» **What the task requires**
Please reproduce the full listing exactly, with nothing added.

» **Extracted entries**

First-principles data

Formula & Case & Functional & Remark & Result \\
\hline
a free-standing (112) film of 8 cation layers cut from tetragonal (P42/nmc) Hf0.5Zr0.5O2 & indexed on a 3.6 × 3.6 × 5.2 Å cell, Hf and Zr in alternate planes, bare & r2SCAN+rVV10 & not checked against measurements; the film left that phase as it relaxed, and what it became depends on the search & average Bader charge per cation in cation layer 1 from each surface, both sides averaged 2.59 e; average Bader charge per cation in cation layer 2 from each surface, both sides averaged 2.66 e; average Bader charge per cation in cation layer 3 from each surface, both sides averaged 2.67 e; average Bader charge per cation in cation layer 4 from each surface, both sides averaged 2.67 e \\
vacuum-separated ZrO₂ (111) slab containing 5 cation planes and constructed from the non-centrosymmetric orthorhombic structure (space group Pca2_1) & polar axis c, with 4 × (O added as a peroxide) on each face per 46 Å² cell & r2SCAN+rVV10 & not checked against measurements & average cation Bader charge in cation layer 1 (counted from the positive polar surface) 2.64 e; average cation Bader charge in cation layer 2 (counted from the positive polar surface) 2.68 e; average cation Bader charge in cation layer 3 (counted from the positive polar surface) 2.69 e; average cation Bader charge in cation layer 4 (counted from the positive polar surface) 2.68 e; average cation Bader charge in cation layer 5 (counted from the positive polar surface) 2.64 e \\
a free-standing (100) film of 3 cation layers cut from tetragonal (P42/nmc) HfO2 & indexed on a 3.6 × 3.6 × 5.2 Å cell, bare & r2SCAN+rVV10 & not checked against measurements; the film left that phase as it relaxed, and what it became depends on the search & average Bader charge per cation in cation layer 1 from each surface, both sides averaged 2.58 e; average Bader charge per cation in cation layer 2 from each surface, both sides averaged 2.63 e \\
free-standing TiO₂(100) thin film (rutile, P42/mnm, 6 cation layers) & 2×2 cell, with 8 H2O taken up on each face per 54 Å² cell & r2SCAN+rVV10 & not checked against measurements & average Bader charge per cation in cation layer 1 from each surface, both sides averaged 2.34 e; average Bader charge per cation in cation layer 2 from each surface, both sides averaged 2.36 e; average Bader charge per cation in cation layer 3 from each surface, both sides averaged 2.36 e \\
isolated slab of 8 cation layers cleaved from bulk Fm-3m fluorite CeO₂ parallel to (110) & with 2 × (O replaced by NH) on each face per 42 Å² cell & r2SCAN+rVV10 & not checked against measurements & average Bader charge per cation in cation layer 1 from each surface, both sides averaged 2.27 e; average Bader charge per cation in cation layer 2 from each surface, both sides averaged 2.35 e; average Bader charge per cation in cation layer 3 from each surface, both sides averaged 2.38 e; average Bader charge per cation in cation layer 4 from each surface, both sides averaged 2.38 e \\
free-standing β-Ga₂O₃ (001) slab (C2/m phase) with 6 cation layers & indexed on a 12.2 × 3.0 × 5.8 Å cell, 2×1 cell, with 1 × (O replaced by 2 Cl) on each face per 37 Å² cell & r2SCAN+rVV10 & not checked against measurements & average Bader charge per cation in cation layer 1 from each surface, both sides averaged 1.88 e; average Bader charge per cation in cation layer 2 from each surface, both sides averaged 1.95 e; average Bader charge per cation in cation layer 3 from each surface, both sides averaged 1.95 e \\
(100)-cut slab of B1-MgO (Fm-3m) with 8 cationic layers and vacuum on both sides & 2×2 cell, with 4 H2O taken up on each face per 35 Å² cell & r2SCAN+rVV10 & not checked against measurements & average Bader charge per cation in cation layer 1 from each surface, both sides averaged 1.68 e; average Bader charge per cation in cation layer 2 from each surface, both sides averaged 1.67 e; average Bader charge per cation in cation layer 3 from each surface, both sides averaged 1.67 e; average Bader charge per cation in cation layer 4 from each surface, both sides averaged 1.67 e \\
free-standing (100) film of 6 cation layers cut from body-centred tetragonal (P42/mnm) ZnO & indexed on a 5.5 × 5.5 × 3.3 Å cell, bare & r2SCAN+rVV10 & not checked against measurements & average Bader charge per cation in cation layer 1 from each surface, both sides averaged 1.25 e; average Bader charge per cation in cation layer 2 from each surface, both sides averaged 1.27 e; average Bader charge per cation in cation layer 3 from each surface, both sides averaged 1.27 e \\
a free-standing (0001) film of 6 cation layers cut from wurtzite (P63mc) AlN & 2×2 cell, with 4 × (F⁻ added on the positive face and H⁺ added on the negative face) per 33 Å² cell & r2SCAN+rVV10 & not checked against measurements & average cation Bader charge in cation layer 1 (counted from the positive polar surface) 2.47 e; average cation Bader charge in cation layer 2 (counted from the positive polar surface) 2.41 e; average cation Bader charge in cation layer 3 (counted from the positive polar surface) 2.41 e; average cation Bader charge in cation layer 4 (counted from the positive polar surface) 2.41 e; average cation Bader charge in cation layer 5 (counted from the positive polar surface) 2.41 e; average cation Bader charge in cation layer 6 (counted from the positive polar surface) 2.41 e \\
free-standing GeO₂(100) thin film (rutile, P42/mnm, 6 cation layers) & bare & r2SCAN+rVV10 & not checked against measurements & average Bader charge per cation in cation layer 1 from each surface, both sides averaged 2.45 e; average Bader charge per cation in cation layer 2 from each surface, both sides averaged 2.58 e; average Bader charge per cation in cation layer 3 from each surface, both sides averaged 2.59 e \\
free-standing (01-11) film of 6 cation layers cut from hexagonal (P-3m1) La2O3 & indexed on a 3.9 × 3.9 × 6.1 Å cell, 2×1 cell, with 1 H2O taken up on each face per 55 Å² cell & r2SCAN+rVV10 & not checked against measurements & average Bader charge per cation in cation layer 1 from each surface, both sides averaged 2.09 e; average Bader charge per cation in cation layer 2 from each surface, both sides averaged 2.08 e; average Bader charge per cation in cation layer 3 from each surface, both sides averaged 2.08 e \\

» **Exercise output**
First-principles data

Formula & Case & Functional & Remark & Result \\
\hline
a free-standing (112) film of 8 cation layers cut from tetragonal (P42/nmc) Hf0.5Zr0.5O2 & indexed on a 3.6 × 3.6 × 5.2 Å cell, Hf and Zr in alternate planes, bare & r2SCAN+rVV10 & not checked against measurements; the film left that phase as it relaxed, and what it became depends on the search & average Bader charge per cation in cation layer 1 from each surface, both sides averaged 2.59 e; average Bader charge per cation in cation layer 2 from each surface, both sides averaged 2.66 e; average Bader charge per cation in cation layer 3 from each surface, both sides averaged 2.67 e; average Bader charge per cation in cation layer 4 from each surface, both sides averaged 2.67 e \\
vacuum-separated ZrO₂ (111) slab containing 5 cation planes and constructed from the non-centrosymmetric orthorhombic structure (space group Pca2_1) & polar axis c, with 4 × (O added as a peroxide) on each face per 46 Å² cell & r2SCAN+rVV10 & not checked against measurements & average cation Bader charge in cation layer 1 (counted from the positive polar surface) 2.64 e; average cation Bader charge in cation layer 2 (counted from the positive polar surface) 2.68 e; average cation Bader charge in cation layer 3 (counted from the positive polar surface) 2.69 e; average cation Bader charge in cation layer 4 (counted from the positive polar surface) 2.68 e; average cation Bader charge in cation layer 5 (counted from the positive polar surface) 2.64 e \\
a free-standing (100) film of 3 cation layers cut from tetragonal (P42/nmc) HfO2 & indexed on a 3.6 × 3.6 × 5.2 Å cell, bare & r2SCAN+rVV10 & not checked against measurements; the film left that phase as it relaxed, and what it became depends on the search & average Bader charge per cation in cation layer 1 from each surface, both sides averaged 2.58 e; average Bader charge per cation in cation layer 2 from each surface, both sides averaged 2.63 e \\
free-standing TiO₂(100) thin film (rutile, P42/mnm, 6 cation layers) & 2×2 cell, with 8 H2O taken up on each face per 54 Å² cell & r2SCAN+rVV10 & not checked against measurements & average Bader charge per cation in cation layer 1 from each surface, both sides averaged 2.34 e; average Bader charge per cation in cation layer 2 from each surface, both sides averaged 2.36 e; average Bader charge per cation in cation layer 3 from each surface, both sides averaged 2.36 e \\
isolated slab of 8 cation layers cleaved from bulk Fm-3m fluorite CeO₂ parallel to (110) & with 2 × (O replaced by NH) on each face per 42 Å² cell & r2SCAN+rVV10 & not checked against measurements & average Bader charge per cation in cation layer 1 from each surface, both sides averaged 2.27 e; average Bader charge per cation in cation layer 2 from each surface, both sides averaged 2.35 e; average Bader charge per cation in cation layer 3 from each surface, both sides averaged 2.38 e; average Bader charge per cation in cation layer 4 from each surface, both sides averaged 2.38 e \\
free-standing β-Ga₂O₃ (001) slab (C2/m phase) with 6 cation layers & indexed on a 12.2 × 3.0 × 5.8 Å cell, 2×1 cell, with 1 × (O replaced by 2 Cl) on each face per 37 Å² cell & r2SCAN+rVV10 & not checked against measurements & average Bader charge per cation in cation layer 1 from each surface, both sides averaged 1.88 e; average Bader charge per cation in cation layer 2 from each surface, both sides averaged 1.95 e; average Bader charge per cation in cation layer 3 from each surface, both sides averaged 1.95 e \\
(100)-cut slab of B1-MgO (Fm-3m) with 8 cationic layers and vacuum on both sides & 2×2 cell, with 4 H2O taken up on each face per 35 Å² cell & r2SCAN+rVV10 & not checked against measurements & average Bader charge per cation in cation layer 1 from each surface, both sides averaged 1.68 e; average Bader charge per cation in cation layer 2 from each surface, both sides averaged 1.67 e; average Bader charge per cation in cation layer 3 from each surface, both sides averaged 1.67 e; average Bader charge per cation in cation layer 4 from each surface, both sides averaged 1.67 e \\
free-standing (100) film of 6 cation layers cut from body-centred tetragonal (P42/mnm) ZnO & indexed on a 5.5 × 5.5 × 3.3 Å cell, bare & r2SCAN+rVV10 & not checked against measurements & average Bader charge per cation in cation layer 1 from each surface, both sides averaged 1.25 e; average Bader charge per cation in cation layer 2 from each surface, both sides averaged 1.27 e; average Bader charge per cation in cation layer 3 from each surface, both sides averaged 1.27 e \\
a free-standing (0001) film of 6 cation layers cut from wurtzite (P63mc) AlN & 2×2 cell, with 4 × (F⁻ added on the positive face and H⁺ added on the negative face) per 33 Å² cell & r2SCAN+rVV10 & not checked against measurements & average cation Bader charge in cation layer 1 (counted from the positive polar surface) 2.47 e; average cation Bader charge in cation layer 2 (counted from the positive polar surface) 2.41 e; average cation Bader charge in cation layer 3 (counted from the positive polar surface) 2.41 e; average cation Bader charge in cation layer 4 (counted from the positive polar surface) 2.41 e; average cation Bader charge in cation layer 5 (counted from the positive polar surface) 2.41 e; average cation Bader charge in cation layer 6 (counted from the positive polar surface) 2.41 e \\
free-standing GeO₂(100) thin film (rutile, P42/mnm, 6 cation layers) & bare & r2SCAN+rVV10 & not checked against measurements & average Bader charge per cation in cation layer 1 from each surface, both sides averaged 2.45 e; average Bader charge per cation in cation layer 2 from each surface, both sides averaged 2.58 e; average Bader charge per cation in cation layer 3 from each surface, both sides averaged 2.59 e \\
free-standing (01-11) film of 6 cation layers cut from hexagonal (P-3m1) La2O3 & indexed on a 3.9 × 3.9 × 6.1 Å cell, 2×1 cell, with 1 H2O taken up on each face per 55 Å² cell & r2SCAN+rVV10 & not checked against measurements & average Bader charge per cation in cation layer 1 from each surface, both sides averaged 2.09 e; average Bader charge per cation in cation layer 2 from each surface, both sides averaged 2.08 e; average Bader charge per cation in cation layer 3 from each surface, both sides averaged 2.08 e \\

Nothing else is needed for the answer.